In the entries below, find the line with "- MoO(OH)Cl* →" and the line with "- loss of one F". Print those two and everything between them exactly, and nothing else.

[RECORDS]

DFT results

- SiH₂I(ads) → SiH₂(ads) + I(ads) on Si-terminated RhSi(011) (MnP type, axes b < a < c): r2SCAN+rVV10//rev-vdW-DF2 (remark: the same calculation in rev-vdW-DF2 missed its lab check) activation barrier from the adsorbed reactant 0.11 eV
- elementary step Ru(PF₂)₂(PF₃)* + * → Ru(PF₂)(PF₃)* + PF₂* on Ru(0001): optB88-vdW//rev-vdW-DF2 (remark: the same calculation in rev-vdW-DF2 missed its lab check; a ligand is bound by another atom than usual) activation barrier from the adsorbed reactant 0.80 eV
- MoO(OH)Cl* → MoO(OH)* + Cl* on the Mo/N-terminated β-Mo₂N(001) surface: optB88-vdW//rev-vdW-DF2 (remark: the same calculation in rev-vdW-DF2 missed its lab check) activation barrier from the adsorbed reactant 0.11 eV
- loss of one F atom from adsorbed CCCC(CF)O to the surface, forming CCCC(C)O* and F*, on Al-terminated CuAl₂(001) (θ phase): RPBE//rev-vdW-DF2 (remark: the surface itself rearranges) activation barrier from the adsorbed reactant 0.04 eV
- HF(a) → F(a) + H(a) on the Mo(110) surface predosed with oxygen to a coverage of 10.7 atoms/nm², 1.12 nm² cell: optB88-vdW//rev-vdW-DF2 (remark: the same calculation in rev-vdW-DF2 missed its lab check on clean surfaces' barriers; the layer has a lower arrangement that the search missed) activation barrier from the adsorbed reactant 0.80 eV, energy of the transition state relative to the gas-phase reactant 0.36 eV, energy of the transition state less that on the clean surface, both relative to the gas 0.57 eV
- process Ti(NH₂)F₂(a) → Ti(HF)(NH)F(a) at the N/Ti-terminated TiN(100) surface: rev-vdW-DF2 (remark: this method missed its lab check; only an estimate, as no saddle converged) activation barrier from the adsorbed reactant 2.29 eV
- the reaction CH3NH2* → CH3* + NH2* on Al/Co-terminated CoAl(110): optB88-vdW//rev-vdW-DF2 (remark: the same calculation in rev-vdW-DF2 missed its lab check) activation barrier from the adsorbed reactant 2.05 eV, energy of the transition state relative to the gas-phase reactant 0.96 eV
- dissociation of adsorbed cyclo[CH₂CH₂CH₂CH₂CH₂CH₂CH₂CH₂] into cyclo[CH₂CH₂CH₂CH₂CH₂CH₂CH₂CH]* and H* on Rh(211): RPBE//rev-vdW-DF2 (remark: the reactant is unbound in this method, so this means little) activation barrier from the adsorbed reactant 0.55 eV
- CH₃CH₂OH* dissociation to CH₃CH₂O* + H* at the (110) surface of tungsten: rev-vdW-DF2 (remark: this method missed its lab check) activation barrier from the adsorbed reactant 0.31 eV, energy of the transition state relative to the gas-phase reactant -0.66 eV
- CF₂C(O)CCO* dissociation to CFC(O)CCO* + F* at the (111) surface of copper: r2SCAN+rVV10//rev-vdW-DF2 (remark: the same calculation in rev-vdW-DF2 missed its lab check) activation barrier from the adsorbed reactant 0.51 eV
- reaction Ir(acac)3* → Ir(CH3C(O)CC(CH3)O)(acac)2* + H* on Ir(111) precovered with 1.2 acac per nm², 1.61 nm² cell, acac: acetylacetonate: rev-vdW-DF2 (remark: this method missed its lab check on clean surfaces' barriers) activation barrier from the adsorbed reactant 0.30 eV, energy of the transition state less that on the clean surface, both relative to the gas 0.34 eV
- loss of one H atom from adsorbed CH₃CNHCH₂ to the Ni/Si-terminated NiSi(111) surface, leaving CH₃CNCH₂* and H*: optB88-vdW//rev-vdW-DF2 (remark: the same calculation in rev-vdW-DF2 missed its lab check) activation barrier from the adsorbed reactant 1.12 eV
- scission of SiClN(CH₃)₂* into SiN(CH₃)₂* and Cl* on the (011) face of PtSi terminated by Si (axes b < a < c): optB88-vdW//rev-vdW-DF2 (remark: the same calculation in rev-vdW-DF2 missed its lab check) activation barrier from the adsorbed reactant 0.74 eV
- the reaction CH3CH(CH3)C(CH3)CH3* → CH3C(CH3)C(CH3)CH3* + H* on Ru/Si-terminated CsCl-type RuSi(110): rev-vdW-DF2 (remark: this method missed its lab check) activation barrier from the adsorbed reactant 0.32 eV
- CH(ads) → C(ads) + H(ads) on Ni(111): r2SCAN+rVV10//rev-vdW-DF2 (remark: the same calculation in rev-vdW-DF2 missed its lab check) activation barrier from the adsorbed reactant 1.27 eV
- the reaction Ta((CH3)3CNH)(NH2)* → Ta(NH2)* + (CH3)3CNH* on N-terminated ε-TaN(10-11): RPBE//rev-vdW-DF2 activation barrier from the adsorbed reactant 0.67 eV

[/RECORDS]

▸ **OUTPUT BELOW**:
- MoO(OH)Cl* → MoO(OH)* + Cl* on the Mo/N-terminated β-Mo₂N(001) surface: optB88-vdW//rev-vdW-DF2 (remark: the same calculation in rev-vdW-DF2 missed its lab check) activation barrier from the adsorbed reactant 0.11 eV
- loss of one F atom from adsorbed CCCC(CF)O to the surface, forming CCCC(C)O* and F*, on Al-terminated CuAl₂(001) (θ phase): RPBE//rev-vdW-DF2 (remark: the surface itself rearranges) activation barrier from the adsorbed reactant 0.04 eV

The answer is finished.